◆ WORK TASK: I would like the number of lines in the data that contain the word "molecule". Please give that number alone.

◆ DATA SUPPLIED:

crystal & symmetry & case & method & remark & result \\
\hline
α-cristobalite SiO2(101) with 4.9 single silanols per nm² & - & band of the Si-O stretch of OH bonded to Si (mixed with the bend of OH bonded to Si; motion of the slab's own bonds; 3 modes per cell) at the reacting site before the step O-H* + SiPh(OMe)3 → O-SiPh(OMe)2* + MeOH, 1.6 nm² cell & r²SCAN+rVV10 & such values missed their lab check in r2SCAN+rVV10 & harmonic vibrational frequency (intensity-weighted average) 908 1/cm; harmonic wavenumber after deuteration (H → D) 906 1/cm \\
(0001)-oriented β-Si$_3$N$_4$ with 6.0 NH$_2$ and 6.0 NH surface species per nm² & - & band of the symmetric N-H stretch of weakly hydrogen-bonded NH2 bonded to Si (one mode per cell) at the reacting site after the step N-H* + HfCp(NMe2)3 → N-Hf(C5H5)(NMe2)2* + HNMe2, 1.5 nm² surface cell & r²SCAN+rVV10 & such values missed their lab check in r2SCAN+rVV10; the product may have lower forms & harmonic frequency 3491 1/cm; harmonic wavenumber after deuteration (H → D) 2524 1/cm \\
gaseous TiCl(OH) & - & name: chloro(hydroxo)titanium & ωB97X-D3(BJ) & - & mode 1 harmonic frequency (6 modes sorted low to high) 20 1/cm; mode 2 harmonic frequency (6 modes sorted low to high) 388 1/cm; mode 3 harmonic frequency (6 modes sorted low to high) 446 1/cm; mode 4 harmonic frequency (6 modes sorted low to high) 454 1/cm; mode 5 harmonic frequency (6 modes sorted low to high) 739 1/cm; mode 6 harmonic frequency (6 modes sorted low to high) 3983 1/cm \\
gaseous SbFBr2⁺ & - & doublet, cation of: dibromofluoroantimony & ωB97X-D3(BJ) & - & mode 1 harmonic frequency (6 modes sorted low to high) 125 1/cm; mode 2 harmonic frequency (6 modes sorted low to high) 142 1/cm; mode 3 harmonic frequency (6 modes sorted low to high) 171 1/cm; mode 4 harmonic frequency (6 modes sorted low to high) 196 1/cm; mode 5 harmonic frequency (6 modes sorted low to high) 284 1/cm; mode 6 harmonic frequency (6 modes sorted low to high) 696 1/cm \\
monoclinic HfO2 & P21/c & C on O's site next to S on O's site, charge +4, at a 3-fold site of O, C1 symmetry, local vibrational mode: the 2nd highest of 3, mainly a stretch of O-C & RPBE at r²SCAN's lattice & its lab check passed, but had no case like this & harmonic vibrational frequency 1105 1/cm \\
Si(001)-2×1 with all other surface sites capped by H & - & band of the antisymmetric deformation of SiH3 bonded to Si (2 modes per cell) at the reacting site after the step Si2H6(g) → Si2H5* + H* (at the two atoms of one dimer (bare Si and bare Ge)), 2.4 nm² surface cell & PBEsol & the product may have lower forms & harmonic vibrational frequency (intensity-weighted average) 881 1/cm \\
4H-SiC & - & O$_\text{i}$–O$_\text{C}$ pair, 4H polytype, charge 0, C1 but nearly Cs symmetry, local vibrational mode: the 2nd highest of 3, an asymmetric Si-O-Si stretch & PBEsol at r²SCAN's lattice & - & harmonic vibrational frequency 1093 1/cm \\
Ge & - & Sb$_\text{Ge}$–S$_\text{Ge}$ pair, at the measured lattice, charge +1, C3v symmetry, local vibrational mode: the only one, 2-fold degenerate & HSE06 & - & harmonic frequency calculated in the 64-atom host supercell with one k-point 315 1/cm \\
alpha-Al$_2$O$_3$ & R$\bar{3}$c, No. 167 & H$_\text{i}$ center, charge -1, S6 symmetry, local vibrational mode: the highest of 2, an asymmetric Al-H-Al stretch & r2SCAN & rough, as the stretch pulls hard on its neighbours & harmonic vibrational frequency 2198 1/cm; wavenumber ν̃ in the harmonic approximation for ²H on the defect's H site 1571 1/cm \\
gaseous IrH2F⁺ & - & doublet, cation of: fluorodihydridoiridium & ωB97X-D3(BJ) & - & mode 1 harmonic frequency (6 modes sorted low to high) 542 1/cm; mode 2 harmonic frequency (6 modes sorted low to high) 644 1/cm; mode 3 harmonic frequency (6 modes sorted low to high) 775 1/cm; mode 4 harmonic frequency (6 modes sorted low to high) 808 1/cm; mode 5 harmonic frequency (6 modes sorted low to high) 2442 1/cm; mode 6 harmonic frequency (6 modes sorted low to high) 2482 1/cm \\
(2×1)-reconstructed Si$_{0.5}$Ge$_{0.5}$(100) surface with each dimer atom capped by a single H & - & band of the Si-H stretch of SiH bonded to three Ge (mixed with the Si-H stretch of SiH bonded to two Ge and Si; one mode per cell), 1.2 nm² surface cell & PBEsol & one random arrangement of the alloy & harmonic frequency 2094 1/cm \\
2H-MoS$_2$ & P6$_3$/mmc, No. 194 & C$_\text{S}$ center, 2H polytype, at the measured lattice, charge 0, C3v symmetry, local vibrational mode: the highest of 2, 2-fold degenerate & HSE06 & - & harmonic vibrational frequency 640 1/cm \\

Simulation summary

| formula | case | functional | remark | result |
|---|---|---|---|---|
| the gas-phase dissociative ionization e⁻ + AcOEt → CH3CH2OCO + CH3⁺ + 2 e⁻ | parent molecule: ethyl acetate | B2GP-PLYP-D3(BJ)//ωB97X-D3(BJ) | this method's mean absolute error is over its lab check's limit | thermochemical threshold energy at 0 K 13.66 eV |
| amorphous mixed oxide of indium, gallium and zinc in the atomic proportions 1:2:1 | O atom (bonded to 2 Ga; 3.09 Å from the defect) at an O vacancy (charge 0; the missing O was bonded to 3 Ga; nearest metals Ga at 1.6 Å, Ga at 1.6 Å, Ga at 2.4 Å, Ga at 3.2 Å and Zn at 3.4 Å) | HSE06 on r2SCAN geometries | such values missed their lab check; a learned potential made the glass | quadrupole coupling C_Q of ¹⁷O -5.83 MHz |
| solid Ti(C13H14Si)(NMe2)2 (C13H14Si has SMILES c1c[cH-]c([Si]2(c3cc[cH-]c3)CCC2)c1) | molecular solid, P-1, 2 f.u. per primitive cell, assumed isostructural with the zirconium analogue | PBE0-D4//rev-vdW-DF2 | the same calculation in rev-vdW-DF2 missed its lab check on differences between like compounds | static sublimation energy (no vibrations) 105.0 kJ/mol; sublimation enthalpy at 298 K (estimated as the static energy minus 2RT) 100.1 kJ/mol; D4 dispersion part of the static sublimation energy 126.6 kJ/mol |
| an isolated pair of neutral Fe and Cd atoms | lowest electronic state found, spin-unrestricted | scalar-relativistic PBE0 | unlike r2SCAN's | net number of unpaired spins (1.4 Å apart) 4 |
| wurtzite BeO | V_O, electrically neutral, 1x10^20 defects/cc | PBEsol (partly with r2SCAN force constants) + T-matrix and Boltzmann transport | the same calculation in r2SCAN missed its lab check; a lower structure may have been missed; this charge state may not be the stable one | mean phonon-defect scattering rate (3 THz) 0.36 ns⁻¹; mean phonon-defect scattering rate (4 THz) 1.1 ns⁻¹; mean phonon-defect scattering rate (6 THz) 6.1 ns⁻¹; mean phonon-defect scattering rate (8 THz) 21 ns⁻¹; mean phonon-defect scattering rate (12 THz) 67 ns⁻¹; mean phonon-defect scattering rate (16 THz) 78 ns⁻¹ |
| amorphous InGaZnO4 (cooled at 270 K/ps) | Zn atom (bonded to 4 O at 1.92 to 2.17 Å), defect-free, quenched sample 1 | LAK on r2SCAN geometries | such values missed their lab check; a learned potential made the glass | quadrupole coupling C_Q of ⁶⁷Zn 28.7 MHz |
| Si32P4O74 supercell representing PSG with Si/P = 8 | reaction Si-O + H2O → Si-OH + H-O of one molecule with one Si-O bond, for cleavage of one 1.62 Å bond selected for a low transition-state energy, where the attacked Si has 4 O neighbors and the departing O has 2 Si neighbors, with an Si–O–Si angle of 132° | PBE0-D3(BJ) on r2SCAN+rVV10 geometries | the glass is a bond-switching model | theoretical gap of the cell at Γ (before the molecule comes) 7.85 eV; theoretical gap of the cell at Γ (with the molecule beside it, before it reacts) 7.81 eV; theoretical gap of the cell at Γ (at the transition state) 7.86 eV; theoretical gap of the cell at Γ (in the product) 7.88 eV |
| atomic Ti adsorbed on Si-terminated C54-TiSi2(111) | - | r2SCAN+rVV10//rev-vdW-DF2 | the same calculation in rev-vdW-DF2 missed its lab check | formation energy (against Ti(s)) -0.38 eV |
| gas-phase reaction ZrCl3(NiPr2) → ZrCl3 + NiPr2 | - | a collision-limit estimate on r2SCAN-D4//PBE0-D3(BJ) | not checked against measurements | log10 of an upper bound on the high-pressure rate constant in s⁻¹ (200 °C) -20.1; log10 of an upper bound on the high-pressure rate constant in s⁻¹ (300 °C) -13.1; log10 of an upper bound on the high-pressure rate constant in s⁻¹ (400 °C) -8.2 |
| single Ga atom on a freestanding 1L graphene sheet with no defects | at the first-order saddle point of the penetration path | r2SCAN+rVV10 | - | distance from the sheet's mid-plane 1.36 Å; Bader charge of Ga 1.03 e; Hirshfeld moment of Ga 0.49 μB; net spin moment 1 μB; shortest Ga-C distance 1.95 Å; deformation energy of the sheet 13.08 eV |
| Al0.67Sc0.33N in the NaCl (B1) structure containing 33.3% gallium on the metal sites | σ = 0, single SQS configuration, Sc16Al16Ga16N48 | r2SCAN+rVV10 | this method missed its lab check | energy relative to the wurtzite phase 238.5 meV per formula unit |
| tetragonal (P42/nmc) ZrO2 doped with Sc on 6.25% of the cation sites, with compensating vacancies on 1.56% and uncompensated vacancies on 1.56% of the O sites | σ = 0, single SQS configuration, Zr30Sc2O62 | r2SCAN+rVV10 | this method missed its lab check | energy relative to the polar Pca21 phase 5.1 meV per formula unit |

◆ COMPLETED EXERCISE: 2